# WORK TO BE COMPLETED
The entries below contain a line with "functional: HSE" and a line with "ZrNbCu2Si4 [P4mm], Sc". Quote exactly those two lines and all lines between them.

(Records excerpted from a collection)
____________

Computed values

Crystal & Symmetry & System & Theory & Remark & net magnetic moment μ [μB per atom] \\
\hline
SrMnSb$_2$ & P4/nmm & (101) surface plane, slab thickness = 4.1 Å & HSEsol & not the ground state & 1.22 \\
Co$_5$Si & P4/mmm & (101) surface plane, slab thickness = 9.9 Å & rVV10 & - & 1.07 \\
Ti7CuAl6 [P2/m], Mo substituting for Ti (site 2 of 4), 1 in 14
functional: mBEEF
density of states N(E) averaged over approximately E_F ± 0.4 eV: 0.803 states/eV per atom

RhSb3Se8 [R-3m]
functional: rev-vdW-DF2
density of states N(E) averaged over approximately E_F ± 0.4 eV: 0.411 states/eV per atom

MnP-type PtSi, Cu atom occupying a Pt lattice site, with 25% copper
functional: HSE
density of states N(E) averaged over approximately E_F ± 0.4 eV: 0.227 states/eV per atom

CdO [Fm-3m], Te atom occupying a Cd lattice site, with 25% tellurium
functional: r2SCAN+rVV10
density of states N(E) averaged over approximately E_F ± 0.4 eV: 0.302 states/eV per atom

ZrNbCu2Si4 [P4mm], Sc atom occupying a Zr lattice site, 1 of 4 replaced
functional: WC
density of states N(E) averaged over approximately E_F ± 0.4 eV: 0.258 states/eV per atom

LiRhF6 [R-3]
functional: vdW-DF
density of states N(E) averaged over approximately E_F ± 0.4 eV: 0.516 states/eV per atom
DOS spin polarization near E_F: -81.61 %
maximum atom-resolved spin moment: 1.090 μB

Ca2Cu4ZnGe3 [P-4m2]
functional: vdW-DF2
density of states N(E) averaged over approximately E_F ± 0.4 eV: 0.404 states/eV per atom

V5BGe3 [P63/mcm]
functional: r²SCAN
density of states N(E) averaged over approximately E_F ± 0.4 eV: 0.689 states/eV per atom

____________

# SOLUTION TO THIS TASK
functional: HSE
density of states N(E) averaged over approximately E_F ± 0.4 eV: 0.227 states/eV per atom

CdO [Fm-3m], Te atom occupying a Cd lattice site, with 25% tellurium
functional: r2SCAN+rVV10
density of states N(E) averaged over approximately E_F ± 0.4 eV: 0.302 states/eV per atom

ZrNbCu2Si4 [P4mm], Sc atom occupying a Zr lattice site, 1 of 4 replaced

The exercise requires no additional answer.